What this task involves —
Produce word for word the lines of the data below running from the one that has "In-Zn oxide of" to the one that has "2.05 to 2.23", inclusive, and no others.

Given records —

+++

{"formula": "amorphous InGaZnO4 with a low mass density of 5.53 g cm⁻³", "case": "O atom (bonded to 2 In and 1 Ga; 3.73 Å from the defect) at interstitial H (charge +1; as a hydroxyl; nearest metals In at 2.6 Å, In at 2.7 Å, Zn at 2.8 Å, Zn at 3.0 Å and In at 3.1 Å)", "xc": "LAK on r2SCAN geometries", "remark": "such values missed their lab check; a learned potential made the glass", "electric quadrupole coupling constant C_Q of the O-17 nucleus [MHz]": 4.99}
{"formula": "amorphous In-Zn oxide (In:Zn = 1:5)", "case": "O atom (bonded to 4 Zn; 3.05 Å from the defect) at interstitial H (charge -1; as H on metal; nearest metals Zn at 1.6 Å, Zn at 1.7 Å, Zn at 2.4 Å, Zn at 2.6 Å and Zn at 3.1 Å)", "xc": "LAK on r2SCAN geometries", "remark": "such values missed their lab check; a learned potential made the glass; usually not the lowest form at this charge; the sign means little, as η is near 1", "electric quadrupole coupling constant C_Q of the O-17 nucleus [MHz]": 2.05}
{"formula": "non-crystalline Ga-Zn oxide of metal composition Ga:Zn = 5:1", "case": "O atom (bonded to 2 Ga and 1 Zn; 3.09 Å from the defect) at an O vacancy holding one H (charge +1; as H on metal; the missing O was bonded to 3 Ga; nearest metals Ga at 2.0 Å, Ga at 2.4 Å, Ga at 2.5 Å, Ga at 3.1 Å and Zn at 3.5 Å)", "xc": "HSE06 on r2SCAN geometries", "remark": "such values missed their lab check; a learned potential made the glass", "electric quadrupole coupling constant C_Q of the O-17 nucleus [MHz]": 5.42}
{"formula": "amorphous 3:1:1 indium-gallium-zinc oxide", "case": "O atom (neighbours Ga at 1.89 Å (which has 4 O), Zn at 1.97 Å (3 O), Zn at 2.09 Å (5 O), In at 2.16 Å (5 O); 2.58 Å from the defect) at an O vacancy (charge +2; the missing O was bonded to 2 In and 2 Zn; nearest metals In at 2.2 Å, In at 2.3 Å, Zn at 2.4 Å, Zn at 2.8 Å and Zn at 3.0 Å)", "xc": "LAK on r2SCAN geometries", "remark": "such values missed their lab check; a learned potential made the glass", "electric quadrupole coupling constant C_Q of the O-17 nucleus [MHz]": 2.41, "EFG asymmetry parameter η": 0.27}
{"formula": "amorphous 2:1:2 indium-gallium-zinc oxide", "case": "O atom (bonded to 4 In; 3.16 Å from the defect) at interstitial H (charge +1; as a hydroxyl; nearest metals Ga at 2.3 Å, Ga at 2.5 Å, Zn at 2.7 Å, Ga at 3.3 Å and In at 3.3 Å)", "xc": "LAK on r2SCAN geometries", "remark": "such values missed their lab check; a learned potential made the glass; includes a lasting rearrangement of the glass", "electric quadrupole coupling constant C_Q of the O-17 nucleus [MHz]": -1.09}
{"formula": "non-crystalline In-Zn oxide of metal composition In:Zn = 1:3", "case": "O atom (neighbours In at 2.10 Å (which has 5 O), Zn at 2.14 Å (4 O), In at 2.16 Å (5 O), In at 2.20 Å (6 O); 2.87 Å from the defect) at an O vacancy holding one H (charge +1; as H on metal; the missing O was bonded to 2 In and 2 Zn; nearest metals In at 2.1 Å, Zn at 2.2 Å, In at 2.5 Å, Zn at 2.7 Å and Zn at 2.7 Å)", "xc": "LAK on r2SCAN geometries", "remark": "such values missed their lab check; a learned potential made the glass", "electric quadrupole coupling constant C_Q of the O-17 nucleus [MHz]": 3.02, "EFG asymmetry parameter η": 0.62}
{"formula": "amorphous 4:1:1 indium-gallium-zinc oxide", "case": "O atom (bonded to 2 In, 1 Ga and 1 Zn at 2.05 to 2.23 Å), defect-free, melt-quenched sample 4", "xc": "r²SCAN", "remark": "such values missed their lab check; a learned potential made the glass", "electric quadrupole coupling constant C_Q of the O-17 nucleus [MHz]": 1.67, "EFG asymmetry parameter η": 0.45}
{"formula": "non-crystalline In-Ga oxide of metal composition In:Ga = 1:1", "case": "O atom (bonded to 1 In and 2 Ga at 1.83 to 2.11 Å), defect-free, melt-quenched sample 4", "xc": "LAK on r2SCAN geometries", "remark": "such values missed their lab check; a learned potential made the glass", "electric quadrupole coupling constant C_Q of the O-17 nucleus [MHz]": 2.48}
{"formula": "amorphous 10:1:1 indium-gallium-zinc oxide", "case": "O atom (bonded to 3 In and 1 Zn at 1.95 to 2.23 Å) (the lower in coupling of 2 such), defect-free, melt-quenched sample 2", "xc": "LAK on r2SCAN geometries", "remark": "such values missed their lab check; a learned potential made the glass", "electric quadrupole coupling constant C_Q of the O-17 nucleus [MHz]": -2.05}
{"formula": "non-crystalline In-Ga oxide of metal composition In:Ga = 3:1", "case": "O atom (bonded to 4 In; 2.38 Å from the defect) at an O vacancy (charge +2; the missing O was bonded to 4 In; nearest metals In at 2.3 Å, In at 2.3 Å, In at 2.5 Å, In at 3.0 Å and In at 3.2 Å)", "xc": "LAK on r2SCAN geometries", "remark": "such values missed their lab check; a learned potential made the glass; includes a lasting rearrangement of the glass", "electric quadrupole coupling constant C_Q of the O-17 nucleus [MHz]": 2.78}
{"formula": "amorphous 2:2:1 indium-gallium-zinc oxide", "case": "O atom (bonded to 2 In, 1 Ga and 1 Zn; 3.13 Å from the defect) at interstitial H (charge -1; as H on metal; nearest metals Zn at 1.6 Å, In at 1.9 Å, In at 3.0 Å, Zn at 3.3 Å and Zn at 3.3 Å)", "xc": "LAK on r2SCAN geometries", "remark": "such values missed their lab check; a learned potential made the glass; usually not the lowest form at this charge; includes a lasting rearrangement of the glass", "electric quadrupole coupling constant C_Q of the O-17 nucleus [MHz]": -2.26}
{"formula": "amorphous In-Ga-Zn oxide (In:Ga:Zn = 1:3:6)", "case": "O atom (bonded to 4 Zn; 3.38 Å from the defect) at an O vacancy (charge +2; the missing O was bonded to 1 Ga and 3 Zn; nearest metals Zn at 1.9 Å, Zn at 2.4 Å, Ga at 2.8 Å, Zn at 3.0 Å and Zn at 3.1 Å)", "xc": "r²SCAN", "remark": "such values missed their lab check; a learned potential made the glass", "electric quadrupole coupling constant C_Q of the O-17 nucleus [MHz]": 1.66, "EFG asymmetry parameter η": 0.77}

+++

Finished task —
{"formula": "non-crystalline In-Zn oxide of metal composition In:Zn = 1:3", "case": "O atom (neighbours In at 2.10 Å (which has 5 O), Zn at 2.14 Å (4 O), In at 2.16 Å (5 O), In at 2.20 Å (6 O); 2.87 Å from the defect) at an O vacancy holding one H (charge +1; as H on metal; the missing O was bonded to 2 In and 2 Zn; nearest metals In at 2.1 Å, Zn at 2.2 Å, In at 2.5 Å, Zn at 2.7 Å and Zn at 2.7 Å)", "xc": "LAK on r2SCAN geometries", "remark": "such values missed their lab check; a learned potential made the glass", "electric quadrupole coupling constant C_Q of the O-17 nucleus [MHz]": 3.02, "EFG asymmetry parameter η": 0.62}
{"formula": "amorphous 4:1:1 indium-gallium-zinc oxide", "case": "O atom (bonded to 2 In, 1 Ga and 1 Zn at 2.05 to 2.23 Å), defect-free, melt-quenched sample 4", "xc": "r²SCAN", "remark": "such values missed their lab check; a learned potential made the glass", "electric quadrupole coupling constant C_Q of the O-17 nucleus [MHz]": 1.67, "EFG asymmetry parameter η": 0.45}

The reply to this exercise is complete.